#### [What you are asked to do]
Take the data below and extract the lines from the one with "ML-HSE06 on a learned potential's paths run on ScGaO3" to the one with "ML-HSE06 on a learned potential's paths run on YSn₂AuSe₂S₃", inclusive, exactly as written.

╔══

Estimates from a network trained on simulations for real and hypothetical materials (not calculations):

ML-HSE06 on a learned potential's paths run on BeSiP₂ in P4̄m2, #115, vacancy-mediated beryllium self-diffusion, ion charge: 2, path: the easiest finished: migration barrier = 2.4 eV
ML-r²SCAN on a learned potential's paths run on calcium nickel antimonide CaNi₂Sb₂ in I4/mmm, #139, interstitial calcium (Caᵢ) diffusion, path: the easiest finished: migration barrier = 0.4 eV
ML-r²SCAN on a learned potential's paths run on lanthanum yttrium thulium oxide La₁₂Y₃TmO₂ in Amm2, #38, interstitial lanthanum (Laᵢ) diffusion, path: the easiest finished: migration barrier = 0.3 eV
ML-r²SCAN on a learned potential's paths run on calcium oxide CaO in Fm3̄m, #225, interstitial calcium (Caᵢ) diffusion, ion charge: 2, path: the easiest finished: migration barrier = 0.8 eV
ML-HSE06 on a learned potential's paths run on CaS in Fm-3m, S migration by the vacancy mechanism, charge: -2, path: the easiest finished: migration barrier = 2.0 eV
ML-r²SCAN on a learned potential's paths run on La₄RuZn₃ intermetallic in I4/mmm, #139, interstitial zinc (Znᵢ) diffusion, path: the easiest finished: migration barrier = 0.3 eV
ML-r²SCAN on a learned potential's paths run on spinel ZnCo₂O₄, vacancy-mediated zinc self-diffusion, ion charge: 2, path: the easiest finished: migration barrier = 0.7 eV
ML-r²SCAN on a learned potential's paths run on Na₂Cu(NO₃)₄ in P2₁/c, #14, interstitial sodium (Naᵢ) diffusion, ion charge: 1, path: the easiest finished: migration barrier = 0.5 eV
ML-r²SCAN+rVV10 on a learned potential's paths run on La₈Al₄Si₄I₅ in P3m1, #156, interstitial lanthanum (Laᵢ) diffusion, path: the easiest finished: migration barrier = 1.1 eV
ML-r²SCAN on a learned potential's paths run on B-type Tb₂O₃, vacancy-mediated oxygen self-diffusion, ion charge: -2, path: the easiest finished: migration barrier = 0.6 eV
ML-r²SCAN+rVV10 on a learned potential's paths run on CdGaSbS in R3m, #160, interstitial cadmium (Cdᵢ) diffusion, ion charge: 2, path: the easiest finished: migration barrier = 0.3 eV
ML-r²SCAN on a learned potential's paths run on Fe₃Co₃TeO in I4mm, #107, vacancy-mediated iron self-diffusion, path: the easiest finished: migration barrier = 1.0 eV
ML-HSE06 on a learned potential's paths run on lithium copper oxide LiCuO₂ in C2/c, #15, vacancy-mediated copper self-diffusion, ion charge: 2, path: the easiest finished: migration barrier = 1.3 eV
ML-r²SCAN+rVV10 on a learned potential's paths run on francium lithium zinc sulfide FrLiZnS₂ in I4̄m2, #119, interstitial sulfur (Sᵢ) diffusion, path: the easiest finished: migration barrier = 0.4 eV
ML-r²SCAN on a learned potential's paths run on iron germanide Fe₃Ge in Pm3̄m, #221, vacancy-mediated iron self-diffusion, path: the easiest finished: migration barrier = 1.0 eV
ML-r²SCAN+rVV10 on a learned potential's paths run on potassium selenide K₂Se₅ in Cmcm, #63, vacancy-mediated selenium self-diffusion, ion charge: 2, path: the easiest finished: migration barrier = 0.6 eV
ML-r²SCAN+rVV10 on a learned potential's paths run on Ge(NH₂)₂F₂ in C2/m, #12, interstitial germanium (Geᵢ) diffusion, ion charge: 2, path: the easiest finished: migration barrier = 0.7 eV
ML-r²SCAN on a learned potential's paths run on Sr2Mg3Se2S3 in I-4, Mg migration by the interstitial mechanism, charge: 2, path: the easiest finished: migration barrier = 0.6 eV
ML-HSE06 on a learned potential's paths run on ScGaO3 in Pnma, Sc migration by the vacancy mechanism, charge: 3, path: the easiest finished: migration barrier = 2.8 eV
ML-r²SCAN+rVV10 on a learned potential's paths run on mercury gallium sulfide Hg₂Ga₂S₅ in C2, #5, vacancy-mediated gallium self-diffusion, ion charge: 2, path: the easiest finished: migration barrier = 1.3 eV
ML-r²SCAN+U on a learned potential's paths run on lanthanum iron oxide LaFeO₃ in Pnma, #62, vacancy-mediated lanthanum self-diffusion, ion charge: 3, path: the easiest finished: migration barrier = 3.3 eV
ML-r²SCAN on a learned potential's paths run on In₆Sn₂Bi intermetallic in C2/c, #15, interstitial indium (Inᵢ) diffusion, path: the easiest finished: migration barrier = 0.2 eV
ML-HSE06 on a learned potential's paths run on YSn₂AuSe₂S₃ in P2₁/c, #14, interstitial sulfur (Sᵢ) diffusion, path: the easiest finished: migration barrier = 0.7 eV
ML-r²SCAN on a learned potential's paths run on LaSc₅Rh₄ intermetallic in P4/mmm, #123, interstitial lanthanum (Laᵢ) diffusion, path: the easiest finished: migration barrier = 0.4 eV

╚══

#### [Reply to the exercise]
ML-HSE06 on a learned potential's paths run on ScGaO3 in Pnma, Sc migration by the vacancy mechanism, charge: 3, path: the easiest finished: migration barrier = 2.8 eV
ML-r²SCAN+rVV10 on a learned potential's paths run on mercury gallium sulfide Hg₂Ga₂S₅ in C2, #5, vacancy-mediated gallium self-diffusion, ion charge: 2, path: the easiest finished: migration barrier = 1.3 eV
ML-r²SCAN+U on a learned potential's paths run on lanthanum iron oxide LaFeO₃ in Pnma, #62, vacancy-mediated lanthanum self-diffusion, ion charge: 3, path: the easiest finished: migration barrier = 3.3 eV
ML-r²SCAN on a learned potential's paths run on In₆Sn₂Bi intermetallic in C2/c, #15, interstitial indium (Inᵢ) diffusion, path: the easiest finished: migration barrier = 0.2 eV
ML-HSE06 on a learned potential's paths run on YSn₂AuSe₂S₃ in P2₁/c, #14, interstitial sulfur (Sᵢ) diffusion, path: the easiest finished: migration barrier = 0.7 eV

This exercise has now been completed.